Work task:
From the data below, return the exact lines starting at the line containing "With r²SCAN, we obtain for Sc2ZrRh3Ge3" and ending at the line containing "With r²SCAN, we obtain for Sn2Pt", both included, and nothing else.

Stored items:
--- START ---
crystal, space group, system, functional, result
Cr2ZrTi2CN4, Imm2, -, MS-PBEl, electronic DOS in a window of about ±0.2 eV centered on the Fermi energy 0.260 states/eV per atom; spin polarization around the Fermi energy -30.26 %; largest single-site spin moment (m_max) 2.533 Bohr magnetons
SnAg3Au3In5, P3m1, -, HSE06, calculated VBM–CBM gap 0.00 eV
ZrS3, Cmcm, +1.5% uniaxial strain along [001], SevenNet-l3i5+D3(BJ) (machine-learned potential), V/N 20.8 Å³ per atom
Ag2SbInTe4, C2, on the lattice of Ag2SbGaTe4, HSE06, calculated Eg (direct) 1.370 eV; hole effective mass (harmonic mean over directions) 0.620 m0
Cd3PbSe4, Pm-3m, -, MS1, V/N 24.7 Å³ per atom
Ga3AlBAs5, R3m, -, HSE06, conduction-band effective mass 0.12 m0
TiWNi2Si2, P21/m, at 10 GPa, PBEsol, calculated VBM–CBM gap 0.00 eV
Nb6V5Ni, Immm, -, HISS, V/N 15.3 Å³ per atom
--- END ---
--- START ---
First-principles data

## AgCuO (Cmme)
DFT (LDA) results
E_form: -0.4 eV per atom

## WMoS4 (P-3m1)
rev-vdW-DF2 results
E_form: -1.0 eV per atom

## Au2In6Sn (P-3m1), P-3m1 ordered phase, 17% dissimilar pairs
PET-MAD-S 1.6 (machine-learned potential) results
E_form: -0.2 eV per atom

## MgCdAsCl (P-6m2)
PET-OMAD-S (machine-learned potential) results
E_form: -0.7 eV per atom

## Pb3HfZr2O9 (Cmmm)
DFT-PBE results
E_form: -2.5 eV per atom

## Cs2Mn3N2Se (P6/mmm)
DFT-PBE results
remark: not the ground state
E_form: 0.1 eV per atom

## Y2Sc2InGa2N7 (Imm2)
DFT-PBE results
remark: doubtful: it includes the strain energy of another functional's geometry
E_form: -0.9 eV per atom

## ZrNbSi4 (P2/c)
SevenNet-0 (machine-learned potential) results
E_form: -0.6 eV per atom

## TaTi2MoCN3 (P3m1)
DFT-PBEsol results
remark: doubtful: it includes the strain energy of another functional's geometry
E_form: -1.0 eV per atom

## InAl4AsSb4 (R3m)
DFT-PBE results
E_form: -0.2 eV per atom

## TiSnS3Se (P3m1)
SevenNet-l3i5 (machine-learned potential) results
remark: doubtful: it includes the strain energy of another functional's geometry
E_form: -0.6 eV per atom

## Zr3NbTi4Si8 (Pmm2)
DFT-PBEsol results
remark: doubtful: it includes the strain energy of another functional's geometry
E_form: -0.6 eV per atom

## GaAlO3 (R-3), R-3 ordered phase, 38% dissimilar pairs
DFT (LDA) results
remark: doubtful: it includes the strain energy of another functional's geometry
--- END ---
--- START ---
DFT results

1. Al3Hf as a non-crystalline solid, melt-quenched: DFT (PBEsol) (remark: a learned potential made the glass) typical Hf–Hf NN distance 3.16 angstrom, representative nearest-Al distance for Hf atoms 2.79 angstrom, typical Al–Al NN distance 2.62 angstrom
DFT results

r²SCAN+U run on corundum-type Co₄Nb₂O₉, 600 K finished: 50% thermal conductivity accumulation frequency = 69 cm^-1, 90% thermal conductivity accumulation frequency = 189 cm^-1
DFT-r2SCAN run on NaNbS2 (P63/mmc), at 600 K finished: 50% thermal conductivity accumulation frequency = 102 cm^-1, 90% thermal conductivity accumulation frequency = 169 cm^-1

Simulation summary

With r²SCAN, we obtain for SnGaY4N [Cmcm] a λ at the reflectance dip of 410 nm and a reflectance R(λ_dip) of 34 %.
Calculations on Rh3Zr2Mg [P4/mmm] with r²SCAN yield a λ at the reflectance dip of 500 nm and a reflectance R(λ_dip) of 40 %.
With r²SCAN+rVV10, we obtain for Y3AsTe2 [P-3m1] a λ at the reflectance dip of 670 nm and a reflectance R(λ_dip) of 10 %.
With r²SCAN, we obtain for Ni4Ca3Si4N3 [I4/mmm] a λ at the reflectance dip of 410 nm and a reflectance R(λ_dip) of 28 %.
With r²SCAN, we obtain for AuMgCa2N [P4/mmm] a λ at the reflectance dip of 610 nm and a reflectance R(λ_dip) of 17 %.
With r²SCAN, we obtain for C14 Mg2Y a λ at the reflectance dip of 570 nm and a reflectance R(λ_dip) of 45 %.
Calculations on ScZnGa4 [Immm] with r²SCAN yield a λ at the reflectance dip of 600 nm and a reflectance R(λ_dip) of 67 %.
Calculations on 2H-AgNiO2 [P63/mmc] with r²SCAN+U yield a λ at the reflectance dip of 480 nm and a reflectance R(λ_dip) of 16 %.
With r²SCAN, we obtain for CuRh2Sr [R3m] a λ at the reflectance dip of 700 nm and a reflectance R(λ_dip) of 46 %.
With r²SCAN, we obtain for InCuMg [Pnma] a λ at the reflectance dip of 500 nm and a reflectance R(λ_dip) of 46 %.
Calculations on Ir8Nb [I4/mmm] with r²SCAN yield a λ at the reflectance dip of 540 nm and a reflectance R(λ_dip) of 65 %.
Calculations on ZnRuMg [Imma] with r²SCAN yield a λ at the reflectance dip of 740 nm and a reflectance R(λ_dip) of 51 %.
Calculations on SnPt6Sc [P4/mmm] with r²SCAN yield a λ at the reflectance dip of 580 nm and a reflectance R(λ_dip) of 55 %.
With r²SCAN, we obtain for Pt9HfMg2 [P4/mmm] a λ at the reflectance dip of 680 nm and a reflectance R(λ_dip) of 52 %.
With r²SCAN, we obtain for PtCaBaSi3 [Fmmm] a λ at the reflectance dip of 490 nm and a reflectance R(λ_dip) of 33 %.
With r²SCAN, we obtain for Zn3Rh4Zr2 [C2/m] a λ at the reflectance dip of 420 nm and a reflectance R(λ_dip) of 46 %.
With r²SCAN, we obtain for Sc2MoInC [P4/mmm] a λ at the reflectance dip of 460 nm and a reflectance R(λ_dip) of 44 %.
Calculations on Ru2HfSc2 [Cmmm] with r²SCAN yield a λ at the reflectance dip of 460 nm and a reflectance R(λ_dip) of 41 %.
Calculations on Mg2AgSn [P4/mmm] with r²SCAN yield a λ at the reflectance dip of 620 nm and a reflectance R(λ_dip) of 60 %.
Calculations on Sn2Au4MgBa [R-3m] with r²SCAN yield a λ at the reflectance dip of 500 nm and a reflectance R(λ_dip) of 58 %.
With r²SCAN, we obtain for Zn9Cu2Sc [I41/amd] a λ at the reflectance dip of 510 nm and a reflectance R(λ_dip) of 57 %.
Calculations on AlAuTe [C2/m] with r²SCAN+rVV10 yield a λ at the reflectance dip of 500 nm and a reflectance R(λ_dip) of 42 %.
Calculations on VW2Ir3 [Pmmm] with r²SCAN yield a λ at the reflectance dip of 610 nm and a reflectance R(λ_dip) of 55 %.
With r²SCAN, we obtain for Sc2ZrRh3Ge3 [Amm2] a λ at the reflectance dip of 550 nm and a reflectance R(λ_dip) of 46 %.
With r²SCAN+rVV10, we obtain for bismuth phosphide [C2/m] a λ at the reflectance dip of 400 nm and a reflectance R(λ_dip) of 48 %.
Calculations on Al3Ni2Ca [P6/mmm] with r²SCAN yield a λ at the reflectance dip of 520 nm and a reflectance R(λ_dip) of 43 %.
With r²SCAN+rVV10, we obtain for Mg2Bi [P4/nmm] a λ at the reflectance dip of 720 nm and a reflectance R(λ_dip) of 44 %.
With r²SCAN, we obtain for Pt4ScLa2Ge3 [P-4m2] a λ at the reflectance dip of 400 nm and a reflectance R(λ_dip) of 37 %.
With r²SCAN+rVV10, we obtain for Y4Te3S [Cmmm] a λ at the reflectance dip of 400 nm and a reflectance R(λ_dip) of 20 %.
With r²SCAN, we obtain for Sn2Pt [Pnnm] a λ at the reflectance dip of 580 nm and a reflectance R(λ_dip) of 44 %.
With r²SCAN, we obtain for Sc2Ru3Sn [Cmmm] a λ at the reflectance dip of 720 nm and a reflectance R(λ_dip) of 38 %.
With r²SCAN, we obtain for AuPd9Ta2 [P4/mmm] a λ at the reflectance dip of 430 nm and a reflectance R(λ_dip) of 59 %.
--- END ---
Result of this task:
With r²SCAN, we obtain for Sc2ZrRh3Ge3 [Amm2] a λ at the reflectance dip of 550 nm and a reflectance R(λ_dip) of 46 %.
With r²SCAN+rVV10, we obtain for bismuth phosphide [C2/m] a λ at the reflectance dip of 400 nm and a reflectance R(λ_dip) of 48 %.
Calculations on Al3Ni2Ca [P6/mmm] with r²SCAN yield a λ at the reflectance dip of 520 nm and a reflectance R(λ_dip) of 43 %.
With r²SCAN+rVV10, we obtain for Mg2Bi [P4/nmm] a λ at the reflectance dip of 720 nm and a reflectance R(λ_dip) of 44 %.
With r²SCAN, we obtain for Pt4ScLa2Ge3 [P-4m2] a λ at the reflectance dip of 400 nm and a reflectance R(λ_dip) of 37 %.
With r²SCAN+rVV10, we obtain for Y4Te3S [Cmmm] a λ at the reflectance dip of 400 nm and a reflectance R(λ_dip) of 20 %.
With r²SCAN, we obtain for Sn2Pt [Pnnm] a λ at the reflectance dip of 580 nm and a reflectance R(λ_dip) of 44 %.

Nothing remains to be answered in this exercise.